> **Work instructions**
Could you return each line below without altering a word?

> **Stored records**
Properties predicted by machine learning for materials that may not exist (not calculations):

cubic Si (100) with a cubic RbBr (110) overlayer was studied in ML-r2SCAN+rVV10 with HSE06 band edges, where its VBO (RbBr − Si) equals -3.31 eV.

# Estimates from a network trained on simulations for materials that may not exist (not first-principles results)

1. CoBaN3 (C2/m): ML-r2SCAN ratio of bulk to shear moduli (K/G) 3.31
2. In3Ag2Ba (P4/mmm): ML-r2SCAN E 46.1 GPa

Learned estimates of DFT results for real and hypothetical materials (not calculations).

We ran ML-r2SCAN+rVV10 on 1L-MoSSe (S side down)/Rh(110) and found that its unrelaxed work of separation is 1.83 J/m².

When 1L-GeSe/Ta(100) is calculated with ML-r2SCAN+rVV10, the unrelaxed work of separation is 5.36 J/m².

When 1L-MoSe2/Ag(111) is calculated with ML-r2SCAN+rVV10, the unrelaxed work of separation is 0.71 J/m².

When 1L-WSe2/VTe2 is calculated with ML-r2SCAN+rVV10, the unrelaxed work of separation is 0.29 J/m².

We ran ML-r2SCAN+rVV10 on 1L-PtTe2/ZrTe2 and found that its unrelaxed work of separation is 0.26 J/m².

We ran ML-r2SCAN+rVV10 on monolayer PdSe2 on TiTe2 and found that its unrelaxed work of separation is 0.27 J/m².

We ran ML-r2SCAN+rVV10 on monolayer SnS on 1T-TaS2 and found that its unrelaxed work of separation is 0.38 J/m².

When monolayer PbI2 on Pd(100) is calculated with ML-r2SCAN+rVV10, the unrelaxed work of separation is 1.61 J/m².

We ran ML-r2SCAN+rVV10 on 1L-α-In2Se3 (tetrahedral In down)/AuAl2(111) and found that its unrelaxed work of separation is 0.49 J/m².

We ran ML-r2SCAN+rVV10 on 1L-GeS/Rh(111) and found that its unrelaxed work of separation is 2.50 J/m².

We ran ML-r2SCAN+rVV10 on 1L-α-In2Se3 (octahedral In down)/Sc(0001) and found that its unrelaxed work of separation is 6.59 J/m².

When 1L-PtTe2/Sb(0001) is calculated with ML-r2SCAN+rVV10, the unrelaxed work of separation is 0.31 J/m².

We ran ML-r2SCAN+rVV10 on 1L-GeS/As(01-12) and found that its unrelaxed work of separation is 0.40 J/m².

We ran ML-r2SCAN+rVV10 on 1L-WSSe (Se side down)/Au(110) and found that its unrelaxed work of separation is 0.73 J/m².

We ran ML-r2SCAN+rVV10 on monolayer WSSe (Se side down) on Ni(111) and found that its unrelaxed work of separation is 1.03 J/m².

We ran ML-r2SCAN+rVV10 on 1L-InSe/1T-TaSe2 and found that its unrelaxed work of separation is 0.24 J/m².

We ran ML-r2SCAN+rVV10 on 1L-WSSe (S side down)/NiSi2(110) and found that its unrelaxed work of separation is 0.36 J/m².

When monolayer MoTe2 on Ag(100) is calculated with ML-r2SCAN+rVV10, the unrelaxed work of separation is 0.79 J/m².

When 1L-PtSe2/Ru(0001) is calculated with ML-r2SCAN+rVV10, the unrelaxed work of separation is 1.86 J/m².

When monolayer MoS2 on Ru(0001) is calculated with ML-r2SCAN+rVV10, the unrelaxed work of separation is 1.71 J/m².

When 1L-WS2/Ir(100) is calculated with ML-r2SCAN+rVV10, the unrelaxed work of separation is 1.66 J/m².

We ran ML-r2SCAN+rVV10 on 1L-h-BN/Cd(0001) and found that its unrelaxed work of separation is 0.32 J/m².

When monolayer PbI2 on TiN(100) is calculated with ML-r2SCAN+rVV10, the unrelaxed work of separation is 0.40 J/m².

We ran ML-r2SCAN+rVV10 on monolayer HfSe2 on PtTe2 and found that its unrelaxed work of separation is 0.26 J/m².

We ran ML-r2SCAN+rVV10 on 1L-SnSe2/Mo(111) and found that its unrelaxed work of separation is 6.47 J/m².

We ran ML-r2SCAN+rVV10 on 1L-MoSe2/Rh(110) and found that its unrelaxed work of separation is 1.57 J/m².

We ran ML-r2SCAN+rVV10 on 1L-α-In2Se3 (tetrahedral In down)/Bi(01-12) and found that its unrelaxed work of separation is 0.28 J/m².

We ran ML-r2SCAN+rVV10 on 1L-BiOBr/Cu3Au(111) and found that its unrelaxed work of separation is 0.41 J/m².

We ran ML-r2SCAN+rVV10 on 1L-Bi2Se3/Rh(100) and found that its unrelaxed work of separation is 3.67 J/m².

We ran ML-r2SCAN+rVV10 on monolayer α-In2Se3 (octahedral In down) on Cu(100) and found that its unrelaxed work of separation is 1.58 J/m².

We ran ML-r2SCAN+rVV10 on monolayer MoS2 on IrO2(110) and found that its unrelaxed work of separation is 0.54 J/m².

ML-HSE06+SOC predicts that the In0.5Ga0.5P/Si0.0625Ge0.90625Sn0.03125 heterojunction on a (110) GaAs substrate (remark: this method failed a lab check) has a hole barrier from the first layer into the second of -1.03 eV.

> **Task result**
Properties predicted by machine learning for materials that may not exist (not calculations):

cubic Si (100) with a cubic RbBr (110) overlayer was studied in ML-r2SCAN+rVV10 with HSE06 band edges, where its VBO (RbBr − Si) equals -3.31 eV.

# Estimates from a network trained on simulations for materials that may not exist (not first-principles results)

1. CoBaN3 (C2/m): ML-r2SCAN ratio of bulk to shear moduli (K/G) 3.31
2. In3Ag2Ba (P4/mmm): ML-r2SCAN E 46.1 GPa

Learned estimates of DFT results for real and hypothetical materials (not calculations).

We ran ML-r2SCAN+rVV10 on 1L-MoSSe (S side down)/Rh(110) and found that its unrelaxed work of separation is 1.83 J/m².

When 1L-GeSe/Ta(100) is calculated with ML-r2SCAN+rVV10, the unrelaxed work of separation is 5.36 J/m².

When 1L-MoSe2/Ag(111) is calculated with ML-r2SCAN+rVV10, the unrelaxed work of separation is 0.71 J/m².

When 1L-WSe2/VTe2 is calculated with ML-r2SCAN+rVV10, the unrelaxed work of separation is 0.29 J/m².

We ran ML-r2SCAN+rVV10 on 1L-PtTe2/ZrTe2 and found that its unrelaxed work of separation is 0.26 J/m².

We ran ML-r2SCAN+rVV10 on monolayer PdSe2 on TiTe2 and found that its unrelaxed work of separation is 0.27 J/m².

We ran ML-r2SCAN+rVV10 on monolayer SnS on 1T-TaS2 and found that its unrelaxed work of separation is 0.38 J/m².

When monolayer PbI2 on Pd(100) is calculated with ML-r2SCAN+rVV10, the unrelaxed work of separation is 1.61 J/m².

We ran ML-r2SCAN+rVV10 on 1L-α-In2Se3 (tetrahedral In down)/AuAl2(111) and found that its unrelaxed work of separation is 0.49 J/m².

We ran ML-r2SCAN+rVV10 on 1L-GeS/Rh(111) and found that its unrelaxed work of separation is 2.50 J/m².

We ran ML-r2SCAN+rVV10 on 1L-α-In2Se3 (octahedral In down)/Sc(0001) and found that its unrelaxed work of separation is 6.59 J/m².

When 1L-PtTe2/Sb(0001) is calculated with ML-r2SCAN+rVV10, the unrelaxed work of separation is 0.31 J/m².

We ran ML-r2SCAN+rVV10 on 1L-GeS/As(01-12) and found that its unrelaxed work of separation is 0.40 J/m².

We ran ML-r2SCAN+rVV10 on 1L-WSSe (Se side down)/Au(110) and found that its unrelaxed work of separation is 0.73 J/m².

We ran ML-r2SCAN+rVV10 on monolayer WSSe (Se side down) on Ni(111) and found that its unrelaxed work of separation is 1.03 J/m².

We ran ML-r2SCAN+rVV10 on 1L-InSe/1T-TaSe2 and found that its unrelaxed work of separation is 0.24 J/m².

We ran ML-r2SCAN+rVV10 on 1L-WSSe (S side down)/NiSi2(110) and found that its unrelaxed work of separation is 0.36 J/m².

When monolayer MoTe2 on Ag(100) is calculated with ML-r2SCAN+rVV10, the unrelaxed work of separation is 0.79 J/m².

When 1L-PtSe2/Ru(0001) is calculated with ML-r2SCAN+rVV10, the unrelaxed work of separation is 1.86 J/m².

When monolayer MoS2 on Ru(0001) is calculated with ML-r2SCAN+rVV10, the unrelaxed work of separation is 1.71 J/m².

When 1L-WS2/Ir(100) is calculated with ML-r2SCAN+rVV10, the unrelaxed work of separation is 1.66 J/m².

We ran ML-r2SCAN+rVV10 on 1L-h-BN/Cd(0001) and found that its unrelaxed work of separation is 0.32 J/m².

When monolayer PbI2 on TiN(100) is calculated with ML-r2SCAN+rVV10, the unrelaxed work of separation is 0.40 J/m².

We ran ML-r2SCAN+rVV10 on monolayer HfSe2 on PtTe2 and found that its unrelaxed work of separation is 0.26 J/m².

We ran ML-r2SCAN+rVV10 on 1L-SnSe2/Mo(111) and found that its unrelaxed work of separation is 6.47 J/m².

We ran ML-r2SCAN+rVV10 on 1L-MoSe2/Rh(110) and found that its unrelaxed work of separation is 1.57 J/m².

We ran ML-r2SCAN+rVV10 on 1L-α-In2Se3 (tetrahedral In down)/Bi(01-12) and found that its unrelaxed work of separation is 0.28 J/m².

We ran ML-r2SCAN+rVV10 on 1L-BiOBr/Cu3Au(111) and found that its unrelaxed work of separation is 0.41 J/m².

We ran ML-r2SCAN+rVV10 on 1L-Bi2Se3/Rh(100) and found that its unrelaxed work of separation is 3.67 J/m².

We ran ML-r2SCAN+rVV10 on monolayer α-In2Se3 (octahedral In down) on Cu(100) and found that its unrelaxed work of separation is 1.58 J/m².

We ran ML-r2SCAN+rVV10 on monolayer MoS2 on IrO2(110) and found that its unrelaxed work of separation is 0.54 J/m².

ML-HSE06+SOC predicts that the In0.5Ga0.5P/Si0.0625Ge0.90625Sn0.03125 heterojunction on a (110) GaAs substrate (remark: this method failed a lab check) has a hole barrier from the first layer into the second of -1.03 eV.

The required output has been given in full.